▶ **How to complete this task**
Among the entries below, take the line with "asymmetric 38.8° grain" and the line with "N-terminated rock-salt TaN(111)", and output them and every line between them exactly, with nothing else.

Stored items
LiV₂S₄ [F4̄3m] was studied in r2SCAN+rVV10, where its volume equals 17 Å3/atom. Within the learned potential PET-MAD, at its own relaxed structure and not DFT's, Ag₂PtS₃ [C2/m] is found to have a MLIP-relaxed volume of 20.86 Å3/atom, a formation energy from a machine learning potential at its own optimized geometries of -0.212 eV per atom and a ML-potential decomposition energy (negative if stable, all structures relaxed with the same potential) of 76 meV per atom. Within DFT (r2SCAN), Ti₃CrC [P2₁/m] is found to have a density of 4.92 g cm⁻³, an E_hull (compound itself excluded from the hull) of 41 meV per atom, an atomization energy per atom of 5.44 eV per atom and a DOS at EF of 0.69 per eV per atom. Within r2SCAN+U, Ba3Ti4O9 [C2] is found to have an energy of the lowest non-altermagnetic order relative to the lowest altermagnetic order of -11.6 meV per magnetic atom. Within DFT (r2SCAN), the (3 1 1) surface plane of Li₈O(SO₄)₃ [Fm3̄c] (remark: perhaps lowered by a distortion) is found to have a surface energy σ of 0.2 J m-2. Fe₂AlO₄ [C2/c] was studied in r2SCAN+U, where its E_f equals -2.2 eV per atom. Within revTPSS, Ru₃B₄ [P6₃/mmc] is found to have a net spin moment of 0.0 μB/atom. Within DFT (r2SCAN), RuB₃ [P6̄m2] is found to have a volume of 8 Å3/atom. Ca₄C₃ [I4̄m2] was studied in DFT (r2SCAN), where its density equals 1.85 g cm⁻³, its E_hull (compound itself excluded from the hull) equals 269 meV per atom and its atomization energy per atom equals 4.38 eV per atom. Fe₄GeP₃ [Pm] was studied in DFT (r2SCAN), where its bulk modulus B equals 154 GPa. Within DFT (r2SCAN), Ta2Zn4N [R-3m] is found to have a volume of 14 Å3/atom. The (101̄0) surface plane of RbAu [P6₃/mmc] was studied in DFT (r2SCAN), where its electron work function equals 1.6 eV. Within the RPA on the volume (on r2SCAN's orbitals), SrB₂O₃(OH)₂ [P2₁] is found to have a V0 (RPA) of 8.70 Å3/atom. Sr₂AgF₇ [P2₁/c] was studied in DFT (r2SCAN), where its volume equals 14 Å3/atom. Within r2SCAN+U+rVV10, BiTiO3 [P1] is found to have a net spin moment of 0.0 μB/atom. Within hybrid DFT (HSE06), K₈SrMgW₄ReO₂₀(AsO₄) [P1] (without spin polarization) is found to have a volume of 19 Å3/atom. YScO2(O2) [P21/c] was studied in DFT (r2SCAN), where its volume equals 12 Å3/atom. Within DFT (r2SCAN), SrRu₂O₆ [P3̄1m] is found to have a net spin moment of 0.0 μB/atom. Bi₂O(SO₄) [C2/m] was studied in r2SCAN+rVV10, where its net spin moment equals 0.0 μB/atom. Ag2HfO3 [C2/m] was studied in DFT (r2SCAN), where its density equals 8.16 g cm⁻³, its E_hull (compound itself excluded from the hull) equals 44 meV per atom and its atomization energy per atom equals 5.37 eV per atom. Within LAK, K3Na2SiP3 [Cmce] is found to have an E_f of -0.6 eV per atom. The (10-1) surface of NbV5C3 [C2/m] was studied in DFT (r2SCAN), where its electron work function equals 3.3 eV. Within hybrid DFT (HSE06), Li₂BeO₂ [P4₂/nmc] is found to have a calculated minimum vertical gap between the valence and conduction bands of 7.20 eV. Y₂O₃ [P6₃/mmc] was studied in DFT (r2SCAN), where its net spin moment equals 0.0 μB/atom. TiCr₂Al [Fm3̄m] was studied in DFT (r2SCAN), where its density equals 5.06 g cm⁻³, its E_hull (compound itself excluded from the hull) equals 106 meV per atom, its atomization energy per atom equals 3.93 eV per atom and its DOS at EF equals 1.13 per eV per atom. The (1 2 3) surface plane of Hf₃Zn₁₁ [Immm] was studied in DFT (r2SCAN), where its electron work function equals 4.4 eV. Ba₂CuSe₃ [P2₁/c] (without spin polarization) was studied in DFT (r2SCAN), where its E_f equals -1.6 eV per atom. BaZrWN₄ [Pnma] was studied in DFT (r2SCAN), where its E_f equals -1.2 eV per atom. RuSF₂ [C2/m] was studied in r2SCAN+rVV10, where its volume equals 15 Å3/atom. Within r2SCAN+rVV10, Cd₃In₂S₆ [R3] is found to have a volume of 26 Å3/atom. Zr₂InB₂ [P6̄m2] was studied in DFT (r2SCAN), where its density equals 6.91 g cm⁻³, its E_hull (compound itself excluded from the hull) equals 1 meV per atom, its atomization energy per atom equals 6.04 eV per atom and its DOS at EF equals 0.25 per eV per atom. Within r2SCAN+rVV10, VAu5BeSb3 [P4/mmm] is found to have a volume of 21 Å3/atom.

Computed values

Formula & Space group & System & experiment & Method & Remark & Result \\
\hline
Xe & No. 194 & - & - & r2SCAN+D3(BJ)-ATM+SOC & - & cell volume per atom 62 Å³/atom \\
Zn2Hg2SSe3 & P3m1 & - & - & HSE06 hybrid DFT & - & ΔH$_{f}$ -0.6 eV atom⁻¹ \\
MgZrN$_{2}$ & No. 141 & - & - & BEEF-vdW & - & m$_{h}$* (harmonic average over directions) 0.443 m₀; polycrystalline shear modulus in the Voigt-Reuss-Hill approximation 131.1 GPa; Hill-averaged Young's modulus 317.9 GPa; elastic stiffness coefficient c$_{11}$ 373.9 GPa; elastic stiffness coefficient c$_{12}$ 124.2 GPa \\
VCu$_{3}$ & No. 194 & - & - & LDA (VWN) & not the ground state & theoretical band gap 0.0 eV \\
Ti$_{2}$Nb$_{2}$WRu$_{3}$ & No. 107 & - & - & MACE-MPA-0 (machine-learned potential) & - & transverse wave speed c$_{T}$ in a polycrystalline solid 2.821 km/s; elastic Debye temperature θ$_{D}$ 376.3 K \\
Sc$_{5}$IrIn$_{4}$ & No. 123 & biaxial ε$_{∥}$ = +0.5%, (001) plane & - & MACE-MPA-0 (machine-learned potential) & - & strain energy 0.199 meV per atom; direction-averaged in-plane stress σ$_{ip}$ (positive for tension) 0.290 GPa \\
Co3PtCu & R3m & at 10 GPa & - & r2SCAN meta-GGA & - & DOS near E$_{F}$ (about ±0.2 eV) 0.684 states/eV per atom; spin polarisation of the electronic states near the Fermi level -60.34 %; largest atomic spin magnetic moment 1.945 Bohr magnetons \\
Ag2FeSe2O6 & R-3m & - & - & MACE-MPA-0 (machine-learned potential) & not the ground state; without LO-TO splitting & highest phonon wavenumber at q = 0 (without LO–TO splitting) 744 cm-1 \\
Hf4Ge3Sn & Cmm2 & - & - & r2SCAN meta-GGA & - & calculated density 11.07 g/cm³; mean nearest-neighbor separation 2.807 Å; a 6.410 Å; lattice constant b 8.638 Å; unit cell dimension c 5.694 Å; Hf-site bond length averaged over the 4 nearest neighbours 2.827 Å \\
AlWMo$_{2}$Co$_{12}$ & No. 187 & - & - & PET-OMat-S (machine-learned potential) & - & min. optical phonon freq. at Γ (imag. as negative) 105.5 cm-1 \\
Cu$_{3}$IrIn$_{8}$ & No. 221 & under an applied pressure of 4.5 GPa & - & HSE06 hybrid DFT & - & theoretical band gap 0.0 eV \\
Mn$_{3}$CdO$_{4}$ & No. 47 & - & - & r2SCAN meta-GGA & not the ground state & cell volume per atom 12 Å³/atom \\
CdTeMoO$_{6}$ & No. 113 & ε_[110] = +3%, uniaxial & unstrained CdTeMoO6 (tetragonal, P-421m): band gap = 3.59 eV & HSE06 hybrid DFT & - & theoretical direct band gap 4.378 eV \\
SnGe$_{5}$Te$_{6}$ & No. 10 & - & - & PET-OMat-S (machine-learned potential) & - & bulk modulus K 43 GPa \\
MnPtTe & No. 160 & - & - & PBEsol+DMFT & - & maximum long-time d-shell magnetic moment in the paramagnetic phase 4.171 Bohr magnetons; max. d-shell μ$_{inst}$ 4.231 Bohr magnetons \\
Hg$_{3}$ZnSe$_{2}$Te$_{2}$ & No. 160 & - & - & GGA-PBEsol & - & cell volume per atom 30 Å³/atom \\
Co4NiCu5 & Cm & -1.2% biaxial strain in the (100) plane & - & GGA-PBEsol & - & magnetic moment 0.6 Bohr magnetons per atom \\
Ru2Co4Ni & R3m & - & - & r2SCAN meta-GGA & - & DOS near E$_{F}$ (about ±0.2 eV) 1.022 states/eV per atom; spin polarisation of the electronic states near the Fermi level -26.00 %; largest atomic spin magnetic moment 1.931 Bohr magnetons \\
ZrCo5Al2 & R-3m & - & - & r2SCAN+rVV10 & doubtful: it includes the strain energy of another functional's geometry & ΔH$_{f}$ -0.2 eV atom⁻¹ \\
Hf$_{2}$TiNi$_{4}$Ge$_{4}$ & No. 71 & ε_[010] = +1.6%, uniaxial & - & DFT-LDA & - & DOS near E$_{F}$ (about ±0.4 eV) 0.473 states/eV per atom \\
LiNb13O33 & C2/m & +0.75% shear strain between [100] and [010] & - & BEEF-vdW & doubtful: the cells may differ in a second way, such as a distortion that only some of them made, so their differences needn't come from the stated change & m$_{h}$* (harmonic average over directions) 8.081 m₀ \\
MgNi$_{2}$ & No. 62 & with the lattice vectors of MgPd$_{2}$ & - & PBEsol+DMFT & - & theoretical band gap 0.0 eV \\
ZrCrAs & No. 62 & - & - & HISS & - & theoretical band gap 0.0 eV \\
Nb$_{2}$Re$_{2}$S$_{7}$Te & No. 6 & - & - & r2SCAN+D3(BJ) & - & mean first-shell distance ⟨R⟩ for the Nb site 2.448 Å \\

We ran hybrid DFT (HSE06) on AlB2N2P (space group I-4m2) (+3% uniaxial strain along [110], other dimensions held) and found that its computed VBM–CBM gap is 2.11 eV.
When Mo3WIr2Cu2 (space group C222) is calculated with DFT (PBEsol), the average volume per atom is 14.0 Å³/atom.
We ran DFT (PBEsol) on ZrCuGe2 (zirconium copper germanide) (space group P4/nmm) and found that its phonon-limited basal-plane resistivity at 300 K is 19.20 μΩ·cm, its ρph(300 K) along c is 35.35 μΩ·cm, its electron-phonon coupling strength λ is 0.418 and its electronic mean free path ℓ at 300 K is 7.051 nm.
When Sc2InAl3N6 (space group Pm) is calculated with DD-RSH-CAM, the computed VBM–CBM gap is 3.14 eV.
When CaBi2S4 (calcium bismuth sulfide) (space group R-3m) is calculated with mBEEF, the directional harmonic mean hole mass ⟨1/mh*⟩⁻¹ is 0.860 m0.
We ran PBEsol+D3 on MgAs2P2 (space group P21/c) and found that its largest normal-mode wavenumber at the simulation cell's Brillouin-zone center is 419.6 cm-1 and its alloy formation enthalpy from the P21/c parent compounds MgP4 and MgAs4 is 42.19 meV atom⁻¹.
We ran DFT (PBEsol) on Mo4Si3Ge (space group C2/m) (remark: doubtful: it relaxed to a cell whose proportions differ from the given one's by over 8%) and found that its formation enthalpy is -0.20 eV per atom.
We ran hybrid DFT (HSE06) on KIO3 (space group Pmn21) and found that its computed lowest direct bandgap is 3.789 eV. When KIO3 (P1) is measured, the optical gap is 4.02 eV (single crystal, 298 K, optical absorption edge).
When HfNb2TiC4 (hafnium niobium titanium carbide) (space group P2/m) is calculated with DFT (PBEsol), the B0 is 288 GPa.
We ran DFT (PBEsol) on the Fe-Bi compound FeBi2 (space group Pnnm) (remark: doubtful: it relaxed to a cell whose proportions differ from the given one's by over 8%) and found that its DOS near EF (about ±0.2 eV) is 0.815 states/eV per atom, its spin polarisation in the vicinity of the Fermi level is -55.02 %, its VRH shear modulus G is 45.45 GPa, its Hill-averaged Young's modulus is 113.8 GPa, its maximum local spin moment is 1.322 Bohr magnetons and its Poisson's ratio from the Hill-averaged bulk and shear moduli is 0.251.
When the Rh-Ru-Al compound RhRu2Al3 (space group P4/mmm) is calculated with DFT (PBEsol), the formation enthalpy is -0.81 eV per atom.
We ran hybrid DFT (HSE06) on the Hf-Sc-Cu compound HfScCu (space group I4mm) and found that its DOS near EF (about ±0.2 eV) is 0.980 states/eV per atom and its mean Fermi velocity ⟨vF⟩ is 2.663 10⁵ m/s.
When 3R-MoS2 (-2% uniaxial strain along [1-100]) is calculated with HSE06+D3, the computed VBM–CBM gap is 1.62 eV.
When RbCrF6 (space group R-3) (-3.6% biaxial strain in the (0001) plane) is calculated with HSEsol (remark: without LO-TO splitting), the maximum zone-center phonon frequency (no LO-TO splitting) is 703 cm-1.
When CsRb2K2H5 (space group C2/m) is calculated with hybrid DFT (HSE06), the formation enthalpy is -0.19 eV per atom.
We ran HLE17 on ScAlN2 (space group C2/m) and found that its computed VBM–CBM gap is 1.93 eV.
When SrCd3In6O12Te (space group R3m) is calculated with r2SCAN+D3(BJ)-ATM (remark: doubtful), the one-third of the trace of the high-frequency dielectric tensor is 3.983 and the static refractive index n(0) averaged over directions is 1.996.
When the Ir-Fe-Ni compound Ir2FeNi (space group I-4m2) is calculated with hybrid DFT (HSE06), the computed VBM–CBM gap is 0.00 eV.
We ran DFT (r2SCAN) on the Zr-V-Cr compound Zr2VCr (space group R-3m) (on the lattice of Zr2VMo) and found that its DOS near EF (about ±0.4 eV) is 0.958 states/eV per atom, its spin polarisation in the vicinity of the Fermi level is -37.67 %, its largest normal-mode wavenumber at the simulation cell's Brillouin-zone center is 205.4 cm-1 and its maximum local spin moment is 3.147 Bohr magnetons.
When Co3PtN (cobalt platinum nitride) (space group Pm-3m) is calculated with MACE-MPA-0 (machine-learned potential), the longitudinal sound velocity vl (polycrystalline) is 5.652 km/s, the transverse sound velocity vt of the polycrystalline aggregate is 2.975 km/s and the Debye temperature ΘD from the average sound velocity is 450.3 K.
When CdHg3SSeTe2 (space group Cm) is calculated with DFT (r2SCAN), the average volume per atom is 31.4 Å³/atom.
We ran HISS on Y3GaN (yttrium gallium nitride) (space group Pm-3m) and found that its DOS near EF (about ±0.4 eV) is 0.338 states/eV per atom.
When CaMgBi (space group I4/mmm) is calculated with DFT (PBEsol), the DOS near EF (about ±0.2 eV) is 0.244 states/eV per atom, the VRH shear modulus G is 25.62 GPa, the Hill-averaged Young's modulus is 63.57 GPa, the C11 is 75.99 GPa, the C12 is 34.87 GPa and the C13 is 15.48 GPa.
When the Ba-Cd-In compound Ba2CdIn (space group Fm-3m) is calculated with DFT (PBEsol) (remark: without LO-TO splitting), the maximum zone-center phonon frequency (no LO-TO splitting) is 93 cm-1.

Simulation summary

Σ57 (558)[1-10] symmetric tilt grain boundary in bcc Nb by LAK + Landauer transport (remark: the same calculation in r2SCAN missed its lab check) → areal resistance 0.527 fΩ m², mean electron reflection probability 49.3 %, G/A (Landauer) 0.9359 ×10¹⁵ S/m²
asymmetric 38.8° grain boundary (-8 -11 10)/(16 -5 -2) (Σ95) in CsCl-type RuAl by LAK + Landauer transport (remark: the same calculation in r2SCAN missed its lab check on pure metals' clean boundaries; a form of nearly equal energy has another resistance) → areal resistance 1.63 fΩ m², mean reflection coefficient for electrons arriving from the (8̄ 1̄1 10) grain 69.6 %, mean reflection coefficient for electrons arriving from the (16 5̄ 2̄) grain 67.8 %, G/A (Landauer) 0.4203 ×10¹⁵ S/m²
fcc Ir(111) – a-TaN – fcc Ir(111) junction, a-TaN melt-quenched and about 10 Å thick, mean of 3 small samples, listed from the bottom up, close-packed rows parallel, the two leads aligned by r2SCAN + Landauer transport (remark: this method missed its lab check on sharp joins of pure metals; a learned potential made the glass; the film is partly ordered) → areal resistance 6.04 fΩ m²
N-terminated rock-salt TaN(111) / CsCl-type NiAl(110) junction, listed from the bottom up, matched at 11:8 surface cells, strained by up to 1.8%, each crystal's close-packed rows turned from the last one's by 8° by PBEsol + spin-orbit coupling + Landauer transport (remark: the same calculation in r2SCAN missed its lab check on sharp joins of pure metals; an idealized interface) → areal resistance 3.40 fΩ m², mode-averaged reflection probability of electrons injected from the bottom TaN electrode 84.8 %, mean interface reflection probability for electrons from the upper NiAl 77.0 %, G/A (Landauer) 0.2378 ×10¹⁵ S/m²
1/2[1 1̄ 1] APB on the (1 1 0) plane of CsCl-type ScAl by LAK + Landauer transport (remark: the same calculation in r2SCAN missed its lab check on pure metals' clean boundaries) → areal resistance 3.91 fΩ m², mean electron reflection probability 59.6 %, G/A (Landauer) 0.1524 ×10¹⁵ S/m²
Σ67 (337)[1-10] symmetric tilt grain boundary in fcc Ir by r2SCAN + Landauer transport (remark: this method missed its lab check; may not be converged) → areal resistance 0.603 fΩ m², mean electron reflection probability 55.0 %, G/A (Landauer) 0.9117 ×10¹⁵ S/m²
CsCl-type RuAl(110) / about 10 Å of melt-quenched Ta2N / CsCl-type RuAl(110) junction, mean of 3 small samples, listed from the bottom up, close-packed rows parallel by r2SCAN + Landauer transport (remark: this method missed its lab check on sharp joins of pure metals; a learned potential made the glass; the film has at least partly crystallized; it has moments that may be an artifact) → areal resistance 4.16 fΩ m²
Σ75 (7-51)[11-2] symmetric tilt grain boundary in fcc Au by LAK + Landauer transport (remark: the same calculation in r2SCAN missed its lab check; may include another fault beside the boundary; a lower structure may exist; may depend on the cell's size; the boundary is a wide layer; the boundary changed form in its last relaxation) → areal resistance 0.0640 fΩ m², mean electron reflection probability 5.43 %, G/A (Landauer) 0.8482 ×10¹⁵ S/m²
CsCl-type RuAl(110) / CsCl-type RhAl(110) junction, listed from the bottom up, strained by up to 0.1%, close-packed rows parallel by r2SCAN + Landauer transport (remark: this method missed its lab check on sharp joins of pure metals; an idealized interface; it has moments that may be an artifact) → areal resistance 2.74 fΩ m², mode-averaged reflection probability of electrons injected from the bottom RuAl electrode 82.9 %, mean interface reflection probability for electrons from the upper RhAl 43.5 %, G/A (Landauer) 0.2308 ×10¹⁵ S/m²
[11̄0] asymmetric tilt boundary Σ3(552)/(112) in BCC Ta by PBEsol + Landauer transport (remark: the same calculation in r2SCAN missed its lab check; may depend on the cell's size) → areal resistance 1.08 fΩ m², mean reflection coefficient for electrons arriving from the (552) grain 65.5 %, mean reflection coefficient for electrons arriving from the (112) grain 65.8 %, G/A (Landauer) 0.6069 ×10¹⁵ S/m²
bcc W(001)/C (8.3 atoms/nm²)/bcc W(001) interface, listed from the bottom up, close-packed rows parallel by r2SCAN + Landauer transport (remark: this method missed its lab check on sharp joins of pure metals; an idealized interface; it has moments that may be an artifact) → areal resistance 1.41 fΩ m², mean electron reflection probability 55.5 %, G/A (Landauer) 0.3938 ×10¹⁵ S/m²
the Σ41 (540)[001] symmetric tilt grain boundary in fcc Cu by r2SCAN + Landauer transport (remark: this method missed its lab check; a lower structure may exist; may depend on the cell's size) → areal resistance 0.0577 fΩ m², mean electron reflection probability 6.32 %, G/A (Landauer) 1.096 ×10¹⁵ S/m²
intrinsic stacking fault on (1 1 1) with displacement vector 1/6[1 1 -2] in fcc Rh by r2SCAN + Landauer transport (remark: this method missed its lab check) → areal resistance 0.101 fΩ m², mean electron reflection probability 18.3 %, G/A (Landauer) 1.806 ×10¹⁵ S/m²
superlattice extrinsic stacking fault on (1 1 1) with displacement vector 1/3[-1 -1 2] on each of two planes in L12 Al3Sc by LAK + Landauer transport (remark: the same calculation in r2SCAN missed its lab check on pure metals' clean boundaries) → areal resistance 0.848 fΩ m², mean electron reflection probability 31.5 %, G/A (Landauer) 0.3715 ×10¹⁵ S/m²
hcp Ru (112̄9)[11̄00] symmetric tilt boundary by PBEsol + Landauer transport (remark: the same calculation in r2SCAN missed its lab check) → areal resistance 0.694 fΩ m², mean electron reflection probability 54.7 %, G/A (Landauer) 0.7882 ×10¹⁵ S/m²
the bcc W(110) / about 10 Å of melt-quenched Ta3SiN2 / bcc W(110) junction, the lowest in energy of 3 small samples, listed from the bottom up, close-packed rows parallel by LAK + Landauer transport (remark: the same calculation in r2SCAN missed its lab check on sharp joins of pure metals; a learned potential made the glass) → areal resistance 4.69 fΩ m², mean electron reflection probability 76.7 %, G/A (Landauer) 0.1633 ×10¹⁵ S/m²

▶ **Answer to the exercise**
asymmetric 38.8° grain boundary (-8 -11 10)/(16 -5 -2) (Σ95) in CsCl-type RuAl by LAK + Landauer transport (remark: the same calculation in r2SCAN missed its lab check on pure metals' clean boundaries; a form of nearly equal energy has another resistance) → areal resistance 1.63 fΩ m², mean reflection coefficient for electrons arriving from the (8̄ 1̄1 10) grain 69.6 %, mean reflection coefficient for electrons arriving from the (16 5̄ 2̄) grain 67.8 %, G/A (Landauer) 0.4203 ×10¹⁵ S/m²
fcc Ir(111) – a-TaN – fcc Ir(111) junction, a-TaN melt-quenched and about 10 Å thick, mean of 3 small samples, listed from the bottom up, close-packed rows parallel, the two leads aligned by r2SCAN + Landauer transport (remark: this method missed its lab check on sharp joins of pure metals; a learned potential made the glass; the film is partly ordered) → areal resistance 6.04 fΩ m²
N-terminated rock-salt TaN(111) / CsCl-type NiAl(110) junction, listed from the bottom up, matched at 11:8 surface cells, strained by up to 1.8%, each crystal's close-packed rows turned from the last one's by 8° by PBEsol + spin-orbit coupling + Landauer transport (remark: the same calculation in r2SCAN missed its lab check on sharp joins of pure metals; an idealized interface) → areal resistance 3.40 fΩ m², mode-averaged reflection probability of electrons injected from the bottom TaN electrode 84.8 %, mean interface reflection probability for electrons from the upper NiAl 77.0 %, G/A (Landauer) 0.2378 ×10¹⁵ S/m²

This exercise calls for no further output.